*Brief:*
Among the entries that follow, some lines contain the word "loading". Show all of them.

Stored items
+--

Simulation summary

compound & space group & case & method & remark & result \\
\hline
InP & F-43m & ordered alloy with C substituting for 1 of 8 P atoms, In8P7C (F-43m), uncharged cell, stretched in the [111] direction with all other strains free to relax & r2SCAN meta-GGA & - & ε_trans (⊥ load, ⊥ [1-10]) at ε_axial = +15% -2.5 %; ε_trans (⊥ load, ⊥ [1-10]) at ε_axial = +16.2% -2.4 %; ε_trans (⊥ load, ⊥ [1-10]) at ε_axial = +17.5% -2.3 % \\
Si & Fd-3m & under [211] uniaxial tensile stress & r2SCAN meta-GGA & - & ε_trans (⊥ load, ⊥ [01-1]) at ε_axial = +15% -2.3 %; ε_trans (⊥ load, ⊥ [01-1]) at ε_axial = +17.5% -2.6 %; ε_trans (⊥ load, ⊥ [01-1]) at ε_axial = +20% -3.0 %; ε_trans (⊥ load, ⊥ [01-1]) at ε_axial = +22.5% -3.3 %; ε_trans (⊥ load, ⊥ [01-1]) at ε_axial = +25% -3.6 % \\
AlN & P63mc & ordered alloy with Sc substituting for 1 of 4 Al atoms, wurtzite-type, uncharged Al3ScN4 cell in space group P3m1 with full (0001) monolayers of Sc, [0001] tensile loading with all other stresses relaxed to zero & r2SCAN meta-GGA & - & ε_trans (⊥ load, ⊥ [2-1-10]) at ε_axial = +15% -2.0 %; ε_trans (⊥ load, ⊥ [2-1-10]) at ε_axial = +16.5% -2.0 %; ε_trans (⊥ load, ⊥ [2-1-10]) at ε_axial = +17.5% -2.0 %; ε_trans (⊥ load, ⊥ [2-1-10]) at ε_axial = +18.8% -1.9 %; ε_trans (⊥ load, ⊥ [2-1-10]) at ε_axial = +20% -1.6 % \\
GaN & P63mc & ordered alloy with In substituting for 1 of 2 Ga atoms, wurtzite-type, uncharged GaInN2 cell in space group P3m1 with full (0001) monolayers of In, [0001] tensile loading with all other stresses relaxed to zero & r2SCAN meta-GGA & - & ε_trans (⊥ load, ⊥ [2-1-10]) at ε_axial = +15% -2.0 %; ε_trans (⊥ load, ⊥ [2-1-10]) at ε_axial = +16.2% -1.9 %; ε_trans (⊥ load, ⊥ [2-1-10]) at ε_axial = +17.5% -1.8 % \\
GaAs & F-43m & ordered alloy with Be on 1 of 8 Ga sites, neutral Ga7BeAs8 cell of symmetry F-43m, in tension along [111], other stresses relaxed & r2SCAN meta-GGA & - & ε_trans (⊥ load, ⊥ [1-10]) at ε_axial = +13.1% -1.9 %; ε_trans (⊥ load, ⊥ [1-10]) at ε_axial = +13.7% -1.9 %; ε_trans (⊥ load, ⊥ [1-10]) at ε_axial = +15% -1.9 %; ε_trans (⊥ load, ⊥ [1-10]) at ε_axial = +17.5% -1.9 % \\
MoSi2 & I4/mmm & C11b structure, under a constant hydrostatic tension of 2 GPa, in tension along [001], other stresses relaxed, stress and strain counted from the hydrostatic state & r2SCAN meta-GGA & past the first instability in r2SCAN & ε_trans (⊥ load, ⊥ [100]) at ε_axial = +10% -1.5 %; ε_trans (⊥ load, ⊥ [100]) at ε_axial = +12.5% -1.8 %; ε_trans (⊥ load, ⊥ [100]) at ε_axial = +15% -2.1 %; ε_trans (⊥ load, ⊥ [100]) at ε_axial = +17.5% -2.4 %; ε_trans (⊥ load, ⊥ [100]) at ε_axial = +20% -2.6 %; ε_trans (⊥ load, ⊥ [100]) at ε_axial = +22.5% -2.7 % \\
Ge & Fd-3m & under [110] uniaxial compressive stress & r2SCAN meta-GGA & - & lateral strain normal to both the load axis and [001] at 0.8% axial compression 0.0 %; lateral strain normal to both the load axis and [001] at 2% axial compression 0.1 %; lateral strain normal to both the load axis and [001] at 4% axial compression 0.1 %; lateral strain normal to both the load axis and [001] at 6% axial compression 0.3 %; lateral strain normal to both the load axis and [001] at 8% axial compression 0.3 %; lateral strain normal to both the load axis and [001] at 10% axial compression 0.6 % \\
TaN & P-6m2 & WC-type structure, under a constant hydrostatic tension of 2 GPa, in tension along [0001], other stresses relaxed, stress and strain counted from the hydrostatic state & r2SCAN meta-GGA & - & ε_trans (⊥ load, ⊥ [2-1-10]) at ε_axial = +1% -0.2 %; ε_trans (⊥ load, ⊥ [2-1-10]) at ε_axial = +2.5% -0.4 %; ε_trans (⊥ load, ⊥ [2-1-10]) at ε_axial = +5% -0.7 %; ε_trans (⊥ load, ⊥ [2-1-10]) at ε_axial = +7.5% -1.0 %; ε_trans (⊥ load, ⊥ [2-1-10]) at ε_axial = +10% -1.2 %; ε_trans (⊥ load, ⊥ [2-1-10]) at ε_axial = +12.5% -1.4 % \\
CoSi2 & Fm-3m & fluorite phase, compressive loading parallel to [111], uniaxial stress condition & r2SCAN meta-GGA & - & lateral strain normal to both the load axis and [1-10] at 0.8% axial compression 0.2 %; lateral strain normal to both the load axis and [1-10] at 2% axial compression 0.6 %; lateral strain normal to both the load axis and [1-10] at 4% axial compression 1.1 %; lateral strain normal to both the load axis and [1-10] at 6% axial compression 1.7 % \\
Ta & Im-3m & stretched along [111] with all other stress components relaxed to a constant 8 GPa hydrostatic pressure, stress and strain in excess of their hydrostatic values & r2SCAN meta-GGA & - & [1-10] lateral strain at a longitudinal tensile strain of 12.5% -4.2 %; [1-10] lateral strain at a longitudinal tensile strain of 15% -4.8 %; [1-10] lateral strain at a longitudinal tensile strain of 17.5% -5.3 %; [1-10] lateral strain at a longitudinal tensile strain of 20% -5.8 % \\
TiN & Fm-3m & stretched along [111] with all other stress components relaxed to a constant 4 GPa hydrostatic pressure, stress and strain in excess of their hydrostatic values & r2SCAN meta-GGA & past the first instability in r2SCAN & [1-10] lateral strain at a longitudinal tensile strain of 32.5% -4.1 %; [1-10] lateral strain at a longitudinal tensile strain of 35% -4.2 %; [1-10] lateral strain at a longitudinal tensile strain of 37.5% -4.3 %; [1-10] lateral strain at a longitudinal tensile strain of 40% -4.4 %; [1-10] lateral strain at a longitudinal tensile strain of 42.5% -4.6 %; [1-10] lateral strain at a longitudinal tensile strain of 45% -4.8 % \\
WSi2 & I4/mmm & C11b, uniaxial tension along [100] superimposed on a constant 8 GPa hydrostatic pressure, remaining stresses relaxed, stress and strain zeroed at the hydrostatic state & r2SCAN meta-GGA & past the first instability in r2SCAN & [010] lateral strain at a longitudinal tensile strain of 15% -4.0 %; [010] lateral strain at a longitudinal tensile strain of 16.2% -4.7 %; [010] lateral strain at a longitudinal tensile strain of 17.5% -6.1 % \\
Mo & Im-3m & under [111] uniaxial tensile stress & r2SCAN meta-GGA & - & ε_trans (⊥ load, ⊥ [1-10]) at ε_axial = +1% -0.3 %; ε_trans (⊥ load, ⊥ [1-10]) at ε_axial = +2.5% -0.8 %; ε_trans (⊥ load, ⊥ [1-10]) at ε_axial = +5% -1.6 %; ε_trans (⊥ load, ⊥ [1-10]) at ε_axial = +7.5% -2.3 %; ε_trans (⊥ load, ⊥ [1-10]) at ε_axial = +10% -3.0 %; ε_trans (⊥ load, ⊥ [1-10]) at ε_axial = +12.5% -3.7 % \\
C & Fd-3m & under [110] uniaxial tensile stress & r2SCAN meta-GGA & - & [001] lateral strain at a longitudinal tensile strain of 1% -0.1 %; [001] lateral strain at a longitudinal tensile strain of 2.5% -0.3 %; [001] lateral strain at a longitudinal tensile strain of 5% -0.5 %; [001] lateral strain at a longitudinal tensile strain of 7.5% -0.7 %; [001] lateral strain at a longitudinal tensile strain of 10% -1.0 %; [001] lateral strain at a longitudinal tensile strain of 12.5% -1.2 % \\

+--

*Result below:*
AlN & P63mc & ordered alloy with Sc substituting for 1 of 4 Al atoms, wurtzite-type, uncharged Al3ScN4 cell in space group P3m1 with full (0001) monolayers of Sc, [0001] tensile loading with all other stresses relaxed to zero & r2SCAN meta-GGA & - & ε_trans (⊥ load, ⊥ [2-1-10]) at ε_axial = +15% -2.0 %; ε_trans (⊥ load, ⊥ [2-1-10]) at ε_axial = +16.5% -2.0 %; ε_trans (⊥ load, ⊥ [2-1-10]) at ε_axial = +17.5% -2.0 %; ε_trans (⊥ load, ⊥ [2-1-10]) at ε_axial = +18.8% -1.9 %; ε_trans (⊥ load, ⊥ [2-1-10]) at ε_axial = +20% -1.6 % \\
GaN & P63mc & ordered alloy with In substituting for 1 of 2 Ga atoms, wurtzite-type, uncharged GaInN2 cell in space group P3m1 with full (0001) monolayers of In, [0001] tensile loading with all other stresses relaxed to zero & r2SCAN meta-GGA & - & ε_trans (⊥ load, ⊥ [2-1-10]) at ε_axial = +15% -2.0 %; ε_trans (⊥ load, ⊥ [2-1-10]) at ε_axial = +16.2% -1.9 %; ε_trans (⊥ load, ⊥ [2-1-10]) at ε_axial = +17.5% -1.8 % \\
CoSi2 & Fm-3m & fluorite phase, compressive loading parallel to [111], uniaxial stress condition & r2SCAN meta-GGA & - & lateral strain normal to both the load axis and [1-10] at 0.8% axial compression 0.2 %; lateral strain normal to both the load axis and [1-10] at 2% axial compression 0.6 %; lateral strain normal to both the load axis and [1-10] at 4% axial compression 1.1 %; lateral strain normal to both the load axis and [1-10] at 6% axial compression 1.7 % \\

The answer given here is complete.